### [Exercise requirements]
Return only that part of the material below which starts with the line containing "permittivity εr |" and goes on through the line containing "glass | 22.0 |", restated exactly.

### [Dataset records]

BEGIN

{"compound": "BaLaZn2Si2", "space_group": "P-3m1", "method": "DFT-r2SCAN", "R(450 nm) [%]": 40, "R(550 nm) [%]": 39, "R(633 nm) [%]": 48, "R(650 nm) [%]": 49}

END
BEGIN

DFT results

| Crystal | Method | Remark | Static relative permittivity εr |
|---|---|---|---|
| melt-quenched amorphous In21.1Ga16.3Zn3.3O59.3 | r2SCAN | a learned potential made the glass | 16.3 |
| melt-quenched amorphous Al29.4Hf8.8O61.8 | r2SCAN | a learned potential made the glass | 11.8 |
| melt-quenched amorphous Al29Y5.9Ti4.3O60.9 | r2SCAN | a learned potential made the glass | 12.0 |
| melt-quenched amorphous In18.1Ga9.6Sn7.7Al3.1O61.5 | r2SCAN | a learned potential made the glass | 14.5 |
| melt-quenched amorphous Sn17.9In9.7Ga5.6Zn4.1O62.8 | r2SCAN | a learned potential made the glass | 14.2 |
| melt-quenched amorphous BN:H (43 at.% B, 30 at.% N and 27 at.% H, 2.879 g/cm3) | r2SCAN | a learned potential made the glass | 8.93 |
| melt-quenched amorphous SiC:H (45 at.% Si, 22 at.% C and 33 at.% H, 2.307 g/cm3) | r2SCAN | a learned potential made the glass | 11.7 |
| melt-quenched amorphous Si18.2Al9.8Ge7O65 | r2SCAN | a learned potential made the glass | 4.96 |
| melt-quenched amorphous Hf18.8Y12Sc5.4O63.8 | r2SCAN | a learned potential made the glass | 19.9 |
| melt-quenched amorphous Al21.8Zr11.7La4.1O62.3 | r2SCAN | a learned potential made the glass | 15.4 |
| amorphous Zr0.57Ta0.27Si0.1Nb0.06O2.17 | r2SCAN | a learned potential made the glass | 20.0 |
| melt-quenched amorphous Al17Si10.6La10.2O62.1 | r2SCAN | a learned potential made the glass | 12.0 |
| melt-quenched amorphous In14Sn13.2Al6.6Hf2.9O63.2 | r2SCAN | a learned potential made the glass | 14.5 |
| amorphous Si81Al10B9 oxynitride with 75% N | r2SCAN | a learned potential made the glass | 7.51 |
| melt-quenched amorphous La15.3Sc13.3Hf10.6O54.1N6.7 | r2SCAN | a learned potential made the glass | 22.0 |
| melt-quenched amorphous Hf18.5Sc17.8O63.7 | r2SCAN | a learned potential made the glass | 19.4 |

END
BEGIN

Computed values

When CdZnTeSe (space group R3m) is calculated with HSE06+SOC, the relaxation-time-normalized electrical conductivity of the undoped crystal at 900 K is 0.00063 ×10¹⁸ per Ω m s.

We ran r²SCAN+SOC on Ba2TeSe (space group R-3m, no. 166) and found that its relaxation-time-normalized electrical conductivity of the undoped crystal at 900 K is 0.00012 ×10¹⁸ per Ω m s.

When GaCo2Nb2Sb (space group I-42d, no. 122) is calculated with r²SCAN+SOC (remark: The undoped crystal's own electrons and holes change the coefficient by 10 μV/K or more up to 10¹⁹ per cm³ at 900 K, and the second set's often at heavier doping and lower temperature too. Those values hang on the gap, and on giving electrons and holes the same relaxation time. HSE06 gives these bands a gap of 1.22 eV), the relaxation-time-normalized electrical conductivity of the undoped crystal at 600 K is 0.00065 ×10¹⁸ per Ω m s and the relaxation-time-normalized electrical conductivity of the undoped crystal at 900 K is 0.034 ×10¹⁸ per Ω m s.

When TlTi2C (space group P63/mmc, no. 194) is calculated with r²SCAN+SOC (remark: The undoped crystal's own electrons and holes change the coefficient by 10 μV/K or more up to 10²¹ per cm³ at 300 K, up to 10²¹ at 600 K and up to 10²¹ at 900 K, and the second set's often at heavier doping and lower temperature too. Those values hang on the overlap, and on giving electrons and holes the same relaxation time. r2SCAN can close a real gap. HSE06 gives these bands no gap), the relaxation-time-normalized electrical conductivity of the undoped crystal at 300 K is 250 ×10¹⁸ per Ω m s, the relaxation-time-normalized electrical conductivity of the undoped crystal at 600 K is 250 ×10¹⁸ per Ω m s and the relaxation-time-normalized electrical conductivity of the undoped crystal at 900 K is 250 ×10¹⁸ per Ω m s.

END

### [Output below]
| Crystal | Method | Remark | Static relative permittivity εr |
|---|---|---|---|
| melt-quenched amorphous In21.1Ga16.3Zn3.3O59.3 | r2SCAN | a learned potential made the glass | 16.3 |
| melt-quenched amorphous Al29.4Hf8.8O61.8 | r2SCAN | a learned potential made the glass | 11.8 |
| melt-quenched amorphous Al29Y5.9Ti4.3O60.9 | r2SCAN | a learned potential made the glass | 12.0 |
| melt-quenched amorphous In18.1Ga9.6Sn7.7Al3.1O61.5 | r2SCAN | a learned potential made the glass | 14.5 |
| melt-quenched amorphous Sn17.9In9.7Ga5.6Zn4.1O62.8 | r2SCAN | a learned potential made the glass | 14.2 |
| melt-quenched amorphous BN:H (43 at.% B, 30 at.% N and 27 at.% H, 2.879 g/cm3) | r2SCAN | a learned potential made the glass | 8.93 |
| melt-quenched amorphous SiC:H (45 at.% Si, 22 at.% C and 33 at.% H, 2.307 g/cm3) | r2SCAN | a learned potential made the glass | 11.7 |
| melt-quenched amorphous Si18.2Al9.8Ge7O65 | r2SCAN | a learned potential made the glass | 4.96 |
| melt-quenched amorphous Hf18.8Y12Sc5.4O63.8 | r2SCAN | a learned potential made the glass | 19.9 |
| melt-quenched amorphous Al21.8Zr11.7La4.1O62.3 | r2SCAN | a learned potential made the glass | 15.4 |
| amorphous Zr0.57Ta0.27Si0.1Nb0.06O2.17 | r2SCAN | a learned potential made the glass | 20.0 |
| melt-quenched amorphous Al17Si10.6La10.2O62.1 | r2SCAN | a learned potential made the glass | 12.0 |
| melt-quenched amorphous In14Sn13.2Al6.6Hf2.9O63.2 | r2SCAN | a learned potential made the glass | 14.5 |
| amorphous Si81Al10B9 oxynitride with 75% N | r2SCAN | a learned potential made the glass | 7.51 |
| melt-quenched amorphous La15.3Sc13.3Hf10.6O54.1N6.7 | r2SCAN | a learned potential made the glass | 22.0 |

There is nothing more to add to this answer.